Exercise instructions = Whenever "detailed" appears in a line, please copy that line from the data.

Exercise materials =
Segment Open

- amorphous In-Ga-Zn oxide (In:Ga:Zn = 1:1:2), Ga atom (bonded to 4 O; 3.40 Å from the defect) at an O vacancy (charge +2; the missing O was bonded to 1 In and 2 Ga; nearest metals In at 2.2 Å, Ga at 3.0 Å, Ga at 3.0 Å, Zn at 3.1 Å and Ga at 3.4 Å): DFT-r2SCAN (remark: such values missed their lab check; a learned potential made the glass) C_Q(⁷¹Ga) 6.0 MHz, quadrupole asymmetry parameter η 0.62
- CH3CHNCH3 adsorbed on Al-terminated θ-CuAl2(001): detailed balance with unit sticking on optB88-vdW//rev-vdW-DF2 (remark: the same calculation in rev-vdW-DF2 missed its lab check on binding energies) log10 k_des (s⁻¹) at 200 °C -4.8, log10 k_des (s⁻¹) at 300 °C -0.8, log10 k_des (s⁻¹) at 400 °C 2.0
- Sr substituting for Pb at the head-to-tail 90° (101) domain wall in tetragonal PbTiO₃, charge 0, defect at (0, 0, 0) of the non-polar parent's cell, one defect per 89 Å² of wall: r²SCAN on r²SCAN+rVV10 geometries (remark: not checked against measurements; a lower bound) overall barrier to wall passage through the defect, lower-barrier direction 0.089 eV, highest overall energy barrier for domain-wall motion past the defect in the harder direction 0.089 eV, Eb of the pristine domain wall (same wall area) 0.047 eV
- gaseous Si(tBu)Cl, name: (tert-butyl)chlorosilicon: ωB97M-V//ωB97X-D3(BJ) (remark: not checked against measurements) AIE 8.01 eV
- amorphous In-Ga-Zn oxide (In:Ga:Zn = 2:2:1), O atom (bonded to 3 In and 1 Ga at 2.02 to 2.20 Å), defect-free, quenched sample 5: HSE06 on r²SCAN geometries (remark: such values missed their lab check; a learned potential made the glass) ¹⁷O quadrupole coupling constant (C_Q) -2.68 MHz
- gas-phase reaction ZrEt4 → ZrEt3 + Et: r²SCAN-D4//PBE0-D3(BJ) (remark: not checked against measurements) enthalpy of bond dissociation at 298 K 263.4 kJ mol⁻¹
- the gas-phase dissociative ionization e⁻ + GeMe3(StBu) → GeMe2(StBu)⁺ + CH3 + 2 e⁻: PBE0-D3(BJ)//ωB97X-D3(BJ) (remark: not checked against measurements) 0 K thermochemical limit for the reaction 9.16 eV
- elementary step CH₃C(C)NH₂* + * → CH₃C(C)NH* + H* on Rh(111): r²SCAN+rVV10//rev-vdW-DF2 (remark: not checked against measurements; the slab's lower magnetic state isn't used) reaction energy for separately adsorbed reactants and products 0.20 eV
- α-quartz SiO2 (P3221), Tc on Si's site, charge +2, spin 1/2, about C2 symmetry, nucleus: Si with 4 O at 1.60 to 1.64 Å, 4.39 Å from the atom with the most spin, mean of 2 alike: DD-PBE0 on HSE06 geometries integrated spin magnetization in the atom's Voronoi volume 0.000 electrons
- P42/mnm SnO₂ with [Ti_Sn] = 1.1×10²¹ cm⁻³ (4.17% of Sn sites), periodic array of neutral dopants, at the undoped r2SCAN lattice, no spin-orbit coupling: TASK on r²SCAN geometries (remark: not checked against measurements) rms electron–defect scattering matrix element of the dopant multiplied by supercell volume Ω, for q = 0.65 Å⁻¹ at 1.50 eV from the conduction band edge 90 eV Å³
- RuCp2 adsorbed on Ru(10-11): detailed balance with unit sticking on rev-vdW-DF2 (remark: this method missed its lab check on binding energies) log10 k_des (s⁻¹) at 200 °C 2.2, log10 k_des (s⁻¹) at 300 °C 4.6, log10 k_des (s⁻¹) at 400 °C 6.3
- rutile tin(IV) oxide, indium-vacancy pair (In_Sn–v_O), in its lowest form at each charge: DFT-r2SCAN (remark: not checked against measurements) relaxation volume for q = +1, EF at the VBM 3.9 Å^3, relaxation volume at charge +1, Fermi level at the bottom of the conduction band 12.4 Å^3, ∂E^f/∂ε_biax, (001) plane, tensile ε > 0, q = +1, EF = VBM -28 meV/%, formation energy change per unit tensile strain under [100] uniaxial stress, q = +1, EF at the valence band maximum -6 meV/%
- otherwise bare anatase TiO₂(101) slab carrying 1.7 adsorbed HBr per nm², 1.16 nm² cell: r²SCAN+rVV10 (remark: from a provisional projection) mean Br-Ti ICOHP for added bromine bonded to 1 Ti -3.60 eV, ⟨ICOBI⟩(Br–Ti), added Br, CN_Ti = 1 0.83
- gaseous [LiCl]2, name: lithium chloride dimer: ωB97M-V//ωB97X-D3(BJ) (remark: the ion is at best metastable) Li 2s character of the excess-electron orbital in the rearranged anion 85 %, residual weight of the rearranged anion's excess-electron orbital after projection onto the occupied free-atom shells 12 %, root-mean-square radius of the orbital occupied by the excess electron in the rearranged anion 2.9 angstrom
- tetragonal moly disilicide (MoSi₂) (I4/mmm), vacancy-mediated migration of lithium, on Si's site, paired with a vacancy of Si: DFT-r2SCAN (remark: not checked against measurements; may not be converged with the cell's size) solute–vacancy binding energy (positive = attractive) -0.66 eV
- ferroelectric lithium metaniobate, molybdenum in an interstitial position: DFT-HSE06 (remark: a lower state may be missing; less sure for a partly filled d or f shell; a charge may not be stable; the host's gap is unsure; the guest may have taken a host atom's site; this method missed its lab check) (+5/+4) defect level above the top of the valence band 2.77 eV, (+5/+4) defect level below the bottom of the conduction band 2.46 eV
- In-Ga-O in the amorphous phase (In:Ga at. ratio 1:1), In atom (neighbours O at 2.08, 2.10, 2.20, 2.21, 2.24 and 2.35 Å; nearest metal In at 3.15 Å; 4.95 Å from the defect) at an O vacancy (charge +1; the missing O was bonded to 3 Ga; nearest metals Ga at 1.9 Å, Ga at 2.2 Å, Ga at 2.2 Å, Ga at 3.3 Å and In at 3.3 Å): DFT-r2SCAN (remark: not checked against measurements; a learned potential made the glass; it may ionize in a larger cell; this method's Ga and In couplings were 30 to 70% too small in two measured radicals; the isotropic part lacks core polarization; this form is never the stable one in HSE06) isotropic part of the ¹¹⁵In hyperfine tensor 144 MHz, principal ¹¹⁵In hyperfine coupling constant of least magnitude 140 MHz, principal value of A(¹¹⁵In) with the second-largest magnitude 141 MHz, largest-magnitude principal value of the ¹¹⁵In hyperfine tensor 150 MHz
- 4H-carborundum, molybdenum in an interstitial position, net spin 2 μB at charge +2 and 1 μB at charge +1: DFT-r2SCAN (remark: the spin is unsure; such energies were too low in their lab check) vertical photoluminescence energy for electron capture at charge +2 1.81 eV, vertical excitation energy from the defect level to the CBM, initial charge state +1 2.36 eV, vertical emission energy for radiative capture of a hole by the defect in charge state +1 0.25 eV, vertical optical ionization energy, hole to the valence band, initial charge state +2 0.80 eV
- atomic F adsorbed on GaAs(100)-(2×2), ending in As dimers with one H each, coverage 0.78 per nm²: r²SCAN+rVV10 (remark: a self-trapped state could be lower; the gap nearly closes, so it's sensitive to the cell and method) minimum F-Ga distance between adsorbate F and surface Ga 1.85 angstrom
- alpha-aluminum(III) oxide (R3̄c), fluorine-nitrogen pair (F_O–N_O), in its lowest form at each charge: DD-r²SCAN (remark: its two charges lie on unlike sites or axes; not checked against measurements) (+1/0) defect level above the top of the valence band 3.56 eV, d(ET − EV)/dp, +1/0 level 0 meV/GPa, shift per unit pressure of the (+1/0) trap depth measured from the conduction band edge, EC − ET 50 meV/GPa
- surface-fluorinated β-Ga₂O₃(010), 11.6 F nm⁻², reaction Ga(C2H5)* + 2 F* → Ga vacancy + GaF2(C2H5)(g) at a top Ga atom (originally bonded to 3 F and 2 O), 1.37 nm² cell: r²SCAN+rVV10 (remark: not checked against measurements; the surface is metastable, as it has a lower form) desorption energy of the volatile etch product 4.52 eV
- RbCu4Se3 (P4/mmm), r2SCAN structure: PBEsol + Boltzmann transport with a constant mean free path (remark: not checked against measurements) transverse Lorentz-force magnetoresistance Δρ/ρ (mean over three axes, B × MFP = 100 T nm) 0.95 %, transverse Lorentz-force magnetoresistance Δρ/ρ (mean over three axes, B × MFP = 1000 T nm) 43 %, orbital LMR at B × MFP = 100 T nm (mean of three axes) 0.33 %, orbital LMR at B × MFP = 1000 T nm (mean of three axes) 4.8 %
- wurtzite-structure GaN with 8.33% of its cation sites occupied by Y, (0001) film at -2% biaxial strain, one quasi-random Ga44Y4N48 cell: r²SCAN+rVV10 theoretical density 6.179 g cm⁻³, effective polar-mode frequency perpendicular to the c-axis 559 cm-1, ω_eff,∥ of the polar phonons (∥ c) 523 cm-1
- α-AlF₃(011̄2) plus one AlF₃ unit, ligand transfer F* + BBr3 → Br* + BFBr2, which hands Br to the added Al atom (originally bonded to 5 F), 1.92 nm² cell: rev-vdW-DF2//r²SCAN+rVV10 (remark: not checked against measurements) reactant adsorption energy before reaction (negative means binding) -0.57 eV, E_rxn, isolated reactants to isolated products -0.28 eV, ΔE from separated reactants to adsorbed products, prior to desorption -0.83 eV, product desorption energy 0.55 eV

Segment Closed

Result below =
- CH3CHNCH3 adsorbed on Al-terminated θ-CuAl2(001): detailed balance with unit sticking on optB88-vdW//rev-vdW-DF2 (remark: the same calculation in rev-vdW-DF2 missed its lab check on binding energies) log10 k_des (s⁻¹) at 200 °C -4.8, log10 k_des (s⁻¹) at 300 °C -0.8, log10 k_des (s⁻¹) at 400 °C 2.0
- RuCp2 adsorbed on Ru(10-11): detailed balance with unit sticking on rev-vdW-DF2 (remark: this method missed its lab check on binding energies) log10 k_des (s⁻¹) at 200 °C 2.2, log10 k_des (s⁻¹) at 300 °C 4.6, log10 k_des (s⁻¹) at 400 °C 6.3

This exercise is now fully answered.